Transcribe exactly the lines from the one containing "Zr2TiGa2 & P4/mbm" through the end of the entries, including both the first and the last, and nothing else.

• **Records for the exercise**
= = =

Simulation summary

Compound & Symmetry & Case & Method & Result \\
\hline
InAl3As2Sb2 & P3m1 & (11-20) surface, 4.2 Å film & DFT-HSE06 & mean nearest-neighbour (NN) spacing 2.510 Å; z_max − z_min of the slab's atomic positions 3.224 Å; smallest interatomic separation 2.393 Å \\
orthorhombic CoSeBr & Pmmn, #59 & 2D form, 1 ML & r²SCAN+rVV10 & mean nearest-neighbour (NN) spacing 2.360 Å; z_max − z_min of the atomic positions 5.452 Å; a-axis length 3.460 Å; lattice parameter b 4.694 Å \\
orthorhombic BaZnSe2(001) surface & Pnma, #62 & 15.2 Å slab & DFT-HSE06 & mean nearest-neighbour (NN) spacing 2.593 Å; z_max − z_min of the slab's atomic positions 14.13 Å; smallest interatomic separation 2.340 Å \\
BaLaAu4 & - & (11-20)-oriented film, around 7 Å in thickness, indices relative to the ordered structure's axes, outermost Au exchanged for Ag & DFT-PBEsol & mean nearest-neighbour (NN) spacing 2.920 Å; z_max − z_min of the atomic positions 5.003 Å; dNN between a substituted site and the rest of the film 2.832 Å \\
tetragonal PbSn4SeTe4(100) surface & I4/mmm, #139 & 8.8 Å slab & DFT-r2SCAN & mean nearest-neighbour (NN) spacing 2.948 Å; z_max − z_min of the slab's atomic positions 7.802 Å; smallest interatomic separation 2.868 Å \\
rhombohedral gallium trifluoride(10-10) surface & - & 5.8 Å slab & DFT-HSE06 & mean nearest-neighbour (NN) spacing 1.778 Å; z_max − z_min of the slab's atomic positions 6.692 Å; smallest interatomic separation 1.705 Å \\
Zr2TiGa2 & P4/mbm & (100) surface, 3.5 Å film & DFT-r2SCAN & mean nearest-neighbour (NN) spacing 2.773 Å; z_max − z_min of the slab's atomic positions 2.170 Å; smallest interatomic separation 2.741 Å \\
VNbO4 & P-421m & (100) surface, 7.0 Å film & DFT-r2SCAN & mean nearest-neighbour (NN) spacing 1.887 Å; z_max − z_min of the slab's atomic positions 6.659 Å; smallest interatomic separation 1.846 Å \\
monoclinic Pb4CdTe5(100) surface & C2/m, #12 & 3.9 Å slab & DFT-HSE06 & mean nearest-neighbour (NN) spacing 2.920 Å; z_max − z_min of the slab's atomic positions 2.154 Å; smallest interatomic separation 2.893 Å \\
hexagonal Ni3GeTe2 & P6_3/mmc, #194 & 2D form, 1 ML & r²SCAN+D3(BJ) & mean nearest-neighbour (NN) spacing 2.462 Å; z_max − z_min of the atomic positions 5.152 Å; a-axis length 3.897 Å \\
NiCu4 & I4/mmm & (101) surface, 5.0 Å film & DFT-r2SCAN & mean nearest-neighbour (NN) spacing 2.399 Å; z_max − z_min of the slab's atomic positions 4.437 Å; smallest interatomic separation 2.343 Å \\
trigonal Cd3HgTe4(11-20) surface & P3m1, #156 & 11.5 Å slab & DFT-HSE06 & mean nearest-neighbour (NN) spacing 2.794 Å; z_max − z_min of the slab's atomic positions 9.625 Å; smallest interatomic separation 2.746 Å \\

= = =

• **Answer box**
Zr2TiGa2 & P4/mbm & (100) surface, 3.5 Å film & DFT-r2SCAN & mean nearest-neighbour (NN) spacing 2.773 Å; z_max − z_min of the slab's atomic positions 2.170 Å; smallest interatomic separation 2.741 Å \\
VNbO4 & P-421m & (100) surface, 7.0 Å film & DFT-r2SCAN & mean nearest-neighbour (NN) spacing 1.887 Å; z_max − z_min of the slab's atomic positions 6.659 Å; smallest interatomic separation 1.846 Å \\
monoclinic Pb4CdTe5(100) surface & C2/m, #12 & 3.9 Å slab & DFT-HSE06 & mean nearest-neighbour (NN) spacing 2.920 Å; z_max − z_min of the slab's atomic positions 2.154 Å; smallest interatomic separation 2.893 Å \\
hexagonal Ni3GeTe2 & P6_3/mmc, #194 & 2D form, 1 ML & r²SCAN+D3(BJ) & mean nearest-neighbour (NN) spacing 2.462 Å; z_max − z_min of the atomic positions 5.152 Å; a-axis length 3.897 Å \\
NiCu4 & I4/mmm & (101) surface, 5.0 Å film & DFT-r2SCAN & mean nearest-neighbour (NN) spacing 2.399 Å; z_max − z_min of the slab's atomic positions 4.437 Å; smallest interatomic separation 2.343 Å \\
trigonal Cd3HgTe4(11-20) surface & P3m1, #156 & 11.5 Å slab & DFT-HSE06 & mean nearest-neighbour (NN) spacing 2.794 Å; z_max − z_min of the slab's atomic positions 9.625 Å; smallest interatomic separation 2.746 Å \\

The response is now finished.